:: What the task asks ::
Given the entries that follow, write out exactly the lines starting at the one containing "(110) B2 cesium" and ending at the one containing "Ga2SeS (P-3m1), sheet, 3", both ends included, and only those.
● ● ●
First-principles data

(101) thallium gallium telluride surface (I4/mcm), 10.5 Å thick by DFT (PBEsol) => avg. NN distance r_NN 2.757 angstrom, film thickness t from the outermost nuclear positions 8.936 angstrom, shortest interatomic distance d_min 2.478 angstrom
(010) In2Al2N3P surface (Cm), 3.5 Å thick by DFT (PBEsol) => avg. NN distance r_NN 1.918 angstrom, film thickness t from the outermost nuclear positions 3.127 angstrom, shortest interatomic distance d_min 1.776 angstrom
hafnium titanium nitride (HfTi2N3) (Immm), (010) face, 8.7 Å thick by DFT (PBE) => avg. NN distance r_NN 2.101 angstrom, film thickness t from the outermost nuclear positions 6.629 angstrom, shortest interatomic distance d_min 2.021 angstrom
VPBr (P3m1), sheet, 2 layers thick by PBE+D3(BJ) => avg. NN distance r_NN 2.430 angstrom, thickness excluding van der Waals radii 8.808 angstrom, mean interlayer d-spacing 5.795 angstrom
strontium silver arsenide (SrAg4As2) (R-3m), (10-11) face, 7.9 Å thick by DFT (PBE) => avg. NN distance r_NN 2.699 angstrom, film thickness t from the outermost nuclear positions 7.422 angstrom, shortest interatomic distance d_min 2.560 angstrom
(100) intermetallic SrZrAg2Ga2 surface (Imm2), 4.3 Å thick by DFT (PBE) => avg. NN distance r_NN 2.799 angstrom, film thickness t from the outermost nuclear positions 3.215 angstrom, shortest interatomic distance d_min 2.649 angstrom
(11-20) Sn2GeSeTe2 surface (P3m1), 8.5 Å thick by DFT (PBEsol) => avg. NN distance r_NN 2.775 angstrom, film thickness t from the outermost nuclear positions 6.746 angstrom, shortest interatomic distance d_min 2.567 angstrom
(100) B19 WIr surface, 6.7 Å thick by DFT (r2SCAN) => avg. NN distance r_NN 2.662 angstrom, film thickness t from the outermost nuclear positions 4.349 angstrom, shortest interatomic distance d_min 2.652 angstrom
cadmium germanium arsenide, (110) film, ~8 Å thick, indexed on the ordered crystal's axes, outermost As replaced by P by DFT (PBEsol) => avg. NN distance r_NN 2.417 angstrom, thickness excluding van der Waals radii 7.003 angstrom, d_NN between a substituted site and the rest of the film 2.235 angstrom
(11-20) silver gallium oxide surface (P3m1), 7.7 Å thick by DFT (LDA) => avg. NN distance r_NN 1.907 angstrom, film thickness t from the outermost nuclear positions 6.994 angstrom, shortest interatomic distance d_min 1.775 angstrom
(110) B2 cesium chloride surface, 11.5 Å thick by DFT (PBEsol) => avg. NN distance r_NN 3.469 angstrom, film thickness t from the outermost nuclear positions 8.536 angstrom, shortest interatomic distance d_min 3.465 angstrom
Ga2SeS (P-3m1), sheet, 3 layers by PBE+D3(BJ) => avg. NN distance r_NN 2.409 angstrom, thickness excluding van der Waals radii 20.41 angstrom, mean interlayer d-spacing 7.844 angstrom
yttrium cadmium zirconium oxide (Y2CdZrO6) (P2_1/c), (001) face, 8.6 Å thick by DFT (PBE) => avg. NN distance r_NN 2.110 angstrom, film thickness t from the outermost nuclear positions 7.385 angstrom, shortest interatomic distance d_min 1.934 angstrom
LuRu2Si2 (I4/mmm), (100) surface, 6.2 Å film by DFT (PBE) => avg. NN distance r_NN 2.498 angstrom, film thickness t from the outermost nuclear positions 4.216 angstrom, shortest interatomic distance d_min 2.327 angstrom
ZrTiSe4 (P2/m), sheet, 2 layers by PBE+D3(BJ) => avg. NN distance r_NN 2.587 angstrom, thickness excluding van der Waals radii 9.211 angstrom, mean interlayer d-spacing 5.990 angstrom
zirconium titanium nitride (Zr2TiN3) (P-3m1), (10-10) face, 8.2 Å thick by DFT (PBEsol) => avg. NN distance r_NN 2.081 angstrom, film thickness t from the outermost nuclear positions 6.987 angstrom, shortest interatomic distance d_min 1.919 angstrom
(001) intermetallic CoNiAl2 surface (Cmcm), 6.1 Å thick by DFT (PBE) => avg. NN distance r_NN 2.450 angstrom, film thickness t from the outermost nuclear positions 4.283 angstrom, shortest interatomic distance d_min 2.401 angstrom
alpha-PtO2 (P-3m1), sheet, 3 layers by r²SCAN+D3(BJ) => avg. NN distance r_NN 2.034 angstrom, thickness excluding van der Waals radii 10.11 angstrom, mean interlayer d-spacing 4.116 angstrom
HfTiN2 (P4/mmm), (110) surface, 4.4 Å film by DFT (PBE) => avg. NN distance r_NN 2.123 angstrom, film thickness t from the outermost nuclear positions 2.352 angstrom, shortest interatomic distance d_min 2.111 angstrom
manganese cobalt sulfide (MnCoS2) (R-3m), (11-20) face, 3.4 Å thick by DFT (PBEsol) (remark: doubtful) => avg. NN distance r_NN 2.165 angstrom, film thickness t from the outermost nuclear positions 2.251 angstrom, shortest interatomic distance d_min 2.149 angstrom
Bi2Te2Se (R-3m), sheet, 3 layers thick by PBE+D3(BJ) => avg. NN distance r_NN 3.055 angstrom, thickness excluding van der Waals radii 27.08 angstrom, mean interlayer d-spacing 9.927 angstrom
copper thallium selenide (Cu2TlSe2) (I4/mmm), (100) face, 5.7 Å thick by DFT (PBEsol) => avg. NN distance r_NN 2.470 angstrom, film thickness t from the outermost nuclear positions 4.554 angstrom, shortest interatomic distance d_min 2.277 angstrom
(010) intermetallic WMn surface (Cmmm), 6.4 Å thick by DFT (PBEsol) => avg. NN distance r_NN 2.529 angstrom, film thickness t from the outermost nuclear positions 4.282 angstrom, shortest interatomic distance d_min 2.504 angstrom
FeNi (P-6m2), (11-20) surface, 7.6 Å film by DFT (PBE) => avg. NN distance r_NN 2.444 angstrom, film thickness t from the outermost nuclear positions 6.180 angstrom, shortest interatomic distance d_min 2.440 angstrom
(100) FeB-type zirconium monosilicide surface, 7.0 Å thick by DFT (PBE) => avg. NN distance r_NN 2.568 angstrom, film thickness t from the outermost nuclear positions 5.406 angstrom, shortest interatomic distance d_min 2.443 angstrom
(10-10) NiAs-type palladium antimonide surface, 14.1 Å thick by DFT (LDA) => avg. NN distance r_NN 2.681 angstrom, film thickness t from the outermost nuclear positions 12.58 angstrom, shortest interatomic distance d_min 2.656 angstrom
(010) intermetallic NbW surface (Cmme), 9.1 Å thick by DFT (PBE) => avg. NN distance r_NN 2.745 angstrom, film thickness t from the outermost nuclear positions 6.889 angstrom, shortest interatomic distance d_min 2.703 angstrom
(100) lithium thiogallate surface (Pna2_1), 6.5 Å thick by DFT (PBEsol) => avg. NN distance r_NN 2.246 angstrom, film thickness t from the outermost nuclear positions 4.537 angstrom, shortest interatomic distance d_min 2.198 angstrom
In2AlP3 (P-3m1), (10-10) surface, 9.8 Å film by DFT (PBEsol) => avg. NN distance r_NN 2.506 angstrom, film thickness t from the outermost nuclear positions 9.217 angstrom, shortest interatomic distance d_min 2.312 angstrom
(111) tungsten surface, 7.4 Å thick by DFT (PBE) => avg. NN distance r_NN 2.608 angstrom, film thickness t from the outermost nuclear positions 5.930 angstrom, shortest interatomic distance d_min 2.536 angstrom
(001) cobalt monoboride surface (Pnma), 5.9 Å thick by DFT (PBE) => avg. NN distance r_NN 1.889 angstrom, film thickness t from the outermost nuclear positions 4.591 angstrom, shortest interatomic distance d_min 1.716 angstrom
Ga5AsSb4 (I-4), (100) surface, 19.0 Å film by DFT (PBEsol) => avg. NN distance r_NN 2.581 angstrom, film thickness t from the outermost nuclear positions 18.07 angstrom, shortest interatomic distance d_min 2.463 angstrom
● ● ●
:: Written answer ::
(110) B2 cesium chloride surface, 11.5 Å thick by DFT (PBEsol) => avg. NN distance r_NN 3.469 angstrom, film thickness t from the outermost nuclear positions 8.536 angstrom, shortest interatomic distance d_min 3.465 angstrom
Ga2SeS (P-3m1), sheet, 3 layers by PBE+D3(BJ) => avg. NN distance r_NN 2.409 angstrom, thickness excluding van der Waals radii 20.41 angstrom, mean interlayer d-spacing 7.844 angstrom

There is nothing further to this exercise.